- [EXERCISE OBJECTIVE]: Pick the lines holding the string "learned" out of the records and copy them.

Collected data entries
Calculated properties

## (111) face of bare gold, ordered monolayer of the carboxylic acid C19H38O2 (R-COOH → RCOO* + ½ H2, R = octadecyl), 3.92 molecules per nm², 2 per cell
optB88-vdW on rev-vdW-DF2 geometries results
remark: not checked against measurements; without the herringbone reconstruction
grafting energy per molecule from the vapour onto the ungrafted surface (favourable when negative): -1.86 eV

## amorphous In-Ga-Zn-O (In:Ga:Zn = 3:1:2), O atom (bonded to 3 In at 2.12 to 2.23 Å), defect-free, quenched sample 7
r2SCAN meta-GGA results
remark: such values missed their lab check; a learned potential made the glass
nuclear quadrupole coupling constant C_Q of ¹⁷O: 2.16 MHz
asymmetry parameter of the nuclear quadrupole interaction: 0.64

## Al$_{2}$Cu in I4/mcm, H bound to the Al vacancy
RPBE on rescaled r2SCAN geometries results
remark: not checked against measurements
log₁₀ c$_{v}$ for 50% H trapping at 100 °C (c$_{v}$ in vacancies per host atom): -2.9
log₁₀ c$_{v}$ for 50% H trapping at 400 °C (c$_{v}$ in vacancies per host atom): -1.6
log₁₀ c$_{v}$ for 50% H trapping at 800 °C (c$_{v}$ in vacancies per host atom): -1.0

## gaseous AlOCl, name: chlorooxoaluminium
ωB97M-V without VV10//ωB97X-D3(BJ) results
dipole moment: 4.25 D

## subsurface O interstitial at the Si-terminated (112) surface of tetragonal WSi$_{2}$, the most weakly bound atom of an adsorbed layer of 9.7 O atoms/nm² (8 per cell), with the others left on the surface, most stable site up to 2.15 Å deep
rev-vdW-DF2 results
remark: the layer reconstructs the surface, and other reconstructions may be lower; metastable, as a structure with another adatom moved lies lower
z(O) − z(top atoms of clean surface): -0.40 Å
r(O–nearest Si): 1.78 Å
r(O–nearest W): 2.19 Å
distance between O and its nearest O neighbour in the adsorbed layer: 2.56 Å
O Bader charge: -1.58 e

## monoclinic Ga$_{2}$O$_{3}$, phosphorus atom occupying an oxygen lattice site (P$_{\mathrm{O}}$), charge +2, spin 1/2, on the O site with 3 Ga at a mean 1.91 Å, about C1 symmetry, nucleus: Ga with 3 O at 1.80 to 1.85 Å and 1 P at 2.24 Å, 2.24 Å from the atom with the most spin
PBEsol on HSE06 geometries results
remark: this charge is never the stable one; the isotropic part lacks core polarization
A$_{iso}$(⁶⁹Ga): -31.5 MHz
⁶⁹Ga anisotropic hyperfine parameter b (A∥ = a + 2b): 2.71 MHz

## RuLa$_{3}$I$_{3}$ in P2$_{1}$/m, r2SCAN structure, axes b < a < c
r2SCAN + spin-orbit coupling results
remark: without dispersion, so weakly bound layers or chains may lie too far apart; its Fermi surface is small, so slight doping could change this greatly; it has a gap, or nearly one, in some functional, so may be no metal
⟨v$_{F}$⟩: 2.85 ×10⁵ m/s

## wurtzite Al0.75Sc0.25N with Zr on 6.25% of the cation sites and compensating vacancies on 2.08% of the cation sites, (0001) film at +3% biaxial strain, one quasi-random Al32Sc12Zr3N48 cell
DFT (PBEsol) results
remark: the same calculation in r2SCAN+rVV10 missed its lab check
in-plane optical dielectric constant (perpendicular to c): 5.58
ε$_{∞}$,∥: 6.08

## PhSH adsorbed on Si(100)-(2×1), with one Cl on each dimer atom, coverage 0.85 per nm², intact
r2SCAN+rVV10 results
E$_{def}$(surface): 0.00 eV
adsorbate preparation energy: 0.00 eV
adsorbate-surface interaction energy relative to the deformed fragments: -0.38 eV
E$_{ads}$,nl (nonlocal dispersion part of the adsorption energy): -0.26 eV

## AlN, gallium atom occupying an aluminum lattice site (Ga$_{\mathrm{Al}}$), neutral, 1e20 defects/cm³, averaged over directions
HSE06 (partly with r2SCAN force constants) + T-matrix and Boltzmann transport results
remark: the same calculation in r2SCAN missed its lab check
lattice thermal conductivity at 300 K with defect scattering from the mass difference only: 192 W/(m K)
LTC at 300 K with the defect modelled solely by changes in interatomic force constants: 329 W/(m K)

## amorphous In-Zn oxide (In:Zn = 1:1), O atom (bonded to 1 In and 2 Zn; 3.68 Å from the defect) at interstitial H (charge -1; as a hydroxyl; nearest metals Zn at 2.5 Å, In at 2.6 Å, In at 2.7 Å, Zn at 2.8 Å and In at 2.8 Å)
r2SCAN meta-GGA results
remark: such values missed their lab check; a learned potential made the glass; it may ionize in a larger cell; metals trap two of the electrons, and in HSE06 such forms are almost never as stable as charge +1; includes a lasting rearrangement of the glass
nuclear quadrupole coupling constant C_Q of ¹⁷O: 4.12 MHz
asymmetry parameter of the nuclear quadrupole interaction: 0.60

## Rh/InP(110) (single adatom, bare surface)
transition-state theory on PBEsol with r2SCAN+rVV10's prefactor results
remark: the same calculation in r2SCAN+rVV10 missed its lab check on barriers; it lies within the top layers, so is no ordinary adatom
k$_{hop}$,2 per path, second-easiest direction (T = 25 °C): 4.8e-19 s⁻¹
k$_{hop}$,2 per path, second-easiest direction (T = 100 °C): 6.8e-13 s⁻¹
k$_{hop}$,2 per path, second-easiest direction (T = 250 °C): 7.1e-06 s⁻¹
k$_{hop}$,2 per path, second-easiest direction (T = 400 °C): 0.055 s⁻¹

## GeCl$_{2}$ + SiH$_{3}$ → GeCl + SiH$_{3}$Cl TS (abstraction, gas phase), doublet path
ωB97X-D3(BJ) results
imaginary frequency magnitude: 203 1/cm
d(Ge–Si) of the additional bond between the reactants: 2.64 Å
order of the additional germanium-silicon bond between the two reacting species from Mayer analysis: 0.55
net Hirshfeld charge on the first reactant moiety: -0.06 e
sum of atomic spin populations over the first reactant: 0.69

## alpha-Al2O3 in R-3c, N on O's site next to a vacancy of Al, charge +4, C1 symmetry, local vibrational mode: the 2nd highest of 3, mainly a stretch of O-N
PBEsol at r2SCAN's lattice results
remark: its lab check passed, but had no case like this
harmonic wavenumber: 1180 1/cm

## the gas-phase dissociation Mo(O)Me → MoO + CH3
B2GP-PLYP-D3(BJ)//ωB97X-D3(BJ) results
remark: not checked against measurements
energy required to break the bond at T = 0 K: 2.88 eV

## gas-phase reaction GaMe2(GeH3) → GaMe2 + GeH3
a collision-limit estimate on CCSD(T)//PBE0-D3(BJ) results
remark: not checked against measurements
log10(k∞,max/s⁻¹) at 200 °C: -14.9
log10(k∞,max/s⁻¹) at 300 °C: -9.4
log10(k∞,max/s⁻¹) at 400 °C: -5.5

- [ANSWER TO THE EXERCISE]:
remark: such values missed their lab check; a learned potential made the glass
remark: such values missed their lab check; a learned potential made the glass; it may ionize in a larger cell; metals trap two of the electrons, and in HSE06 such forms are almost never as stable as charge +1; includes a lasting rearrangement of the glass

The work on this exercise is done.